# WORK TASK
The response must contain every line of the records that follow, duplicated exactly.

BEGIN

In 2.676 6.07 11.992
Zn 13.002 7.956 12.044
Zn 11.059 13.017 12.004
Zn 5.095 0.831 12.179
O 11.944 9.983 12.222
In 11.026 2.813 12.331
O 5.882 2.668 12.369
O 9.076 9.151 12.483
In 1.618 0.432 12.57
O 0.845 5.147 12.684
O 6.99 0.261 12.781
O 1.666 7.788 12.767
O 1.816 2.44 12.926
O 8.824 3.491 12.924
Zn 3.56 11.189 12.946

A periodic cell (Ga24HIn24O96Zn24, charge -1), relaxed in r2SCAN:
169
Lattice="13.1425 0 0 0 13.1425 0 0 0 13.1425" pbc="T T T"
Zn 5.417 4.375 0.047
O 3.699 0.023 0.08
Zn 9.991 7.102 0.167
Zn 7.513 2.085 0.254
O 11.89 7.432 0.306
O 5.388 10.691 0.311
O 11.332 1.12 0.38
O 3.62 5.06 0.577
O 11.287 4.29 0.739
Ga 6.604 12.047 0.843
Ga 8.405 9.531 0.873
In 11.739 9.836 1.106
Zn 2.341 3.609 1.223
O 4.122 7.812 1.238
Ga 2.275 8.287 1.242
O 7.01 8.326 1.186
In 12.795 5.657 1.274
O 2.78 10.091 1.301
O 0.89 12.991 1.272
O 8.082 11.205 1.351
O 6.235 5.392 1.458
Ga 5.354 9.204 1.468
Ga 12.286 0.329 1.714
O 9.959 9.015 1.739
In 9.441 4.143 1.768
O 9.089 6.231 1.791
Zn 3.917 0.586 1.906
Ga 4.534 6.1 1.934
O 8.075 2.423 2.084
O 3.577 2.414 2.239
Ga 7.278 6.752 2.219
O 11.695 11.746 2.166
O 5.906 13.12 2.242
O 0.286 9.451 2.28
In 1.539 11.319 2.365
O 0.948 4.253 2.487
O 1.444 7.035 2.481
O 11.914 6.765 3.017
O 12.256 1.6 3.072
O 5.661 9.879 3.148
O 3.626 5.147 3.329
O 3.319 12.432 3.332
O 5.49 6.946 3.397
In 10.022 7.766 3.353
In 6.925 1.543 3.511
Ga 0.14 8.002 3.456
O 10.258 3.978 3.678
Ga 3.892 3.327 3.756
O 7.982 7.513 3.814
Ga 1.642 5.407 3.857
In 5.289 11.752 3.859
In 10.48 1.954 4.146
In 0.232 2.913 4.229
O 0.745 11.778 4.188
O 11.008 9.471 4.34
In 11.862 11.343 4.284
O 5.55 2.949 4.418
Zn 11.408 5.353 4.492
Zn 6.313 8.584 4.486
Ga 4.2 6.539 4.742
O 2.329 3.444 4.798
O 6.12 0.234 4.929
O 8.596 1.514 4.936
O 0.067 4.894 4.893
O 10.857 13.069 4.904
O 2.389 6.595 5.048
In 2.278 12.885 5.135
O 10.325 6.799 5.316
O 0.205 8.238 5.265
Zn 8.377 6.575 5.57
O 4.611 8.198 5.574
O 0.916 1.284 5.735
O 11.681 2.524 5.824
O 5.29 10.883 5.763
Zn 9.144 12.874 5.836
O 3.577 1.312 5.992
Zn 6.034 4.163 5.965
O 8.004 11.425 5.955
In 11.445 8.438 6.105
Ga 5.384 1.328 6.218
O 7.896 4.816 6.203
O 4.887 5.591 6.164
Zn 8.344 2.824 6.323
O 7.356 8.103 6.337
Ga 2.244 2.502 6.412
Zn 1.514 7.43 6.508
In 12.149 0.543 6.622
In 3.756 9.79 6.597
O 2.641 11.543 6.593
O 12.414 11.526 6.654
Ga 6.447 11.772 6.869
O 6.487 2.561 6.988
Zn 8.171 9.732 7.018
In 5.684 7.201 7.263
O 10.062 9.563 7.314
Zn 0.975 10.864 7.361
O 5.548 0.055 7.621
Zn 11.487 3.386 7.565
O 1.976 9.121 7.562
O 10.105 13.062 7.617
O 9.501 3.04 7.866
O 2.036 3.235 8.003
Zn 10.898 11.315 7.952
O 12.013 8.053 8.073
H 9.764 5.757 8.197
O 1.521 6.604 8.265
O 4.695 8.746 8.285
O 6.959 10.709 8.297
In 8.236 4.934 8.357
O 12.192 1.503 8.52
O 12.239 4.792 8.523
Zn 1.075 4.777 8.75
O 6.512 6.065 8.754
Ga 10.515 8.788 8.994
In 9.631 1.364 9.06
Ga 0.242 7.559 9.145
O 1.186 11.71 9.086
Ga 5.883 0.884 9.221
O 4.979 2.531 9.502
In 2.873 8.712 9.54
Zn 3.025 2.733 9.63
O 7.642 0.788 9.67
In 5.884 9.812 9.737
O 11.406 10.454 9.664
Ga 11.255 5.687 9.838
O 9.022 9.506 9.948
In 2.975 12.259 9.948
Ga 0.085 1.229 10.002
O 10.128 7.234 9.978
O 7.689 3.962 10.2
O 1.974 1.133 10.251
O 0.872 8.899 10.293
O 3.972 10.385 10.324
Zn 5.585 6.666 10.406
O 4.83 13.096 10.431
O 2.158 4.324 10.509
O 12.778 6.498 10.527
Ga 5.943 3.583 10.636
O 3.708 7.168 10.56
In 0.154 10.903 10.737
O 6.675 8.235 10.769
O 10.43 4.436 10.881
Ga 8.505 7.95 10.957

END

# ANSWER AREA
In 2.676 6.07 11.992
Zn 13.002 7.956 12.044
Zn 11.059 13.017 12.004
Zn 5.095 0.831 12.179
O 11.944 9.983 12.222
In 11.026 2.813 12.331
O 5.882 2.668 12.369
O 9.076 9.151 12.483
In 1.618 0.432 12.57
O 0.845 5.147 12.684
O 6.99 0.261 12.781
O 1.666 7.788 12.767
O 1.816 2.44 12.926
O 8.824 3.491 12.924
Zn 3.56 11.189 12.946

A periodic cell (Ga24HIn24O96Zn24, charge -1), relaxed in r2SCAN:
169
Lattice="13.1425 0 0 0 13.1425 0 0 0 13.1425" pbc="T T T"
Zn 5.417 4.375 0.047
O 3.699 0.023 0.08
Zn 9.991 7.102 0.167
Zn 7.513 2.085 0.254
O 11.89 7.432 0.306
O 5.388 10.691 0.311
O 11.332 1.12 0.38
O 3.62 5.06 0.577
O 11.287 4.29 0.739
Ga 6.604 12.047 0.843
Ga 8.405 9.531 0.873
In 11.739 9.836 1.106
Zn 2.341 3.609 1.223
O 4.122 7.812 1.238
Ga 2.275 8.287 1.242
O 7.01 8.326 1.186
In 12.795 5.657 1.274
O 2.78 10.091 1.301
O 0.89 12.991 1.272
O 8.082 11.205 1.351
O 6.235 5.392 1.458
Ga 5.354 9.204 1.468
Ga 12.286 0.329 1.714
O 9.959 9.015 1.739
In 9.441 4.143 1.768
O 9.089 6.231 1.791
Zn 3.917 0.586 1.906
Ga 4.534 6.1 1.934
O 8.075 2.423 2.084
O 3.577 2.414 2.239
Ga 7.278 6.752 2.219
O 11.695 11.746 2.166
O 5.906 13.12 2.242
O 0.286 9.451 2.28
In 1.539 11.319 2.365
O 0.948 4.253 2.487
O 1.444 7.035 2.481
O 11.914 6.765 3.017
O 12.256 1.6 3.072
O 5.661 9.879 3.148
O 3.626 5.147 3.329
O 3.319 12.432 3.332
O 5.49 6.946 3.397
In 10.022 7.766 3.353
In 6.925 1.543 3.511
Ga 0.14 8.002 3.456
O 10.258 3.978 3.678
Ga 3.892 3.327 3.756
O 7.982 7.513 3.814
Ga 1.642 5.407 3.857
In 5.289 11.752 3.859
In 10.48 1.954 4.146
In 0.232 2.913 4.229
O 0.745 11.778 4.188
O 11.008 9.471 4.34
In 11.862 11.343 4.284
O 5.55 2.949 4.418
Zn 11.408 5.353 4.492
Zn 6.313 8.584 4.486
Ga 4.2 6.539 4.742
O 2.329 3.444 4.798
O 6.12 0.234 4.929
O 8.596 1.514 4.936
O 0.067 4.894 4.893
O 10.857 13.069 4.904
O 2.389 6.595 5.048
In 2.278 12.885 5.135
O 10.325 6.799 5.316
O 0.205 8.238 5.265
Zn 8.377 6.575 5.57
O 4.611 8.198 5.574
O 0.916 1.284 5.735
O 11.681 2.524 5.824
O 5.29 10.883 5.763
Zn 9.144 12.874 5.836
O 3.577 1.312 5.992
Zn 6.034 4.163 5.965
O 8.004 11.425 5.955
In 11.445 8.438 6.105
Ga 5.384 1.328 6.218
O 7.896 4.816 6.203
O 4.887 5.591 6.164
Zn 8.344 2.824 6.323
O 7.356 8.103 6.337
Ga 2.244 2.502 6.412
Zn 1.514 7.43 6.508
In 12.149 0.543 6.622
In 3.756 9.79 6.597
O 2.641 11.543 6.593
O 12.414 11.526 6.654
Ga 6.447 11.772 6.869
O 6.487 2.561 6.988
Zn 8.171 9.732 7.018
In 5.684 7.201 7.263
O 10.062 9.563 7.314
Zn 0.975 10.864 7.361
O 5.548 0.055 7.621
Zn 11.487 3.386 7.565
O 1.976 9.121 7.562
O 10.105 13.062 7.617
O 9.501 3.04 7.866
O 2.036 3.235 8.003
Zn 10.898 11.315 7.952
O 12.013 8.053 8.073
H 9.764 5.757 8.197
O 1.521 6.604 8.265
O 4.695 8.746 8.285
O 6.959 10.709 8.297
In 8.236 4.934 8.357
O 12.192 1.503 8.52
O 12.239 4.792 8.523
Zn 1.075 4.777 8.75
O 6.512 6.065 8.754
Ga 10.515 8.788 8.994
In 9.631 1.364 9.06
Ga 0.242 7.559 9.145
O 1.186 11.71 9.086
Ga 5.883 0.884 9.221
O 4.979 2.531 9.502
In 2.873 8.712 9.54
Zn 3.025 2.733 9.63
O 7.642 0.788 9.67
In 5.884 9.812 9.737
O 11.406 10.454 9.664
Ga 11.255 5.687 9.838
O 9.022 9.506 9.948
In 2.975 12.259 9.948
Ga 0.085 1.229 10.002
O 10.128 7.234 9.978
O 7.689 3.962 10.2
O 1.974 1.133 10.251
O 0.872 8.899 10.293
O 3.972 10.385 10.324
Zn 5.585 6.666 10.406
O 4.83 13.096 10.431
O 2.158 4.324 10.509
O 12.778 6.498 10.527
Ga 5.943 3.583 10.636
O 3.708 7.168 10.56
In 0.154 10.903 10.737
O 6.675 8.235 10.769
O 10.43 4.436 10.881
Ga 8.505 7.95 10.957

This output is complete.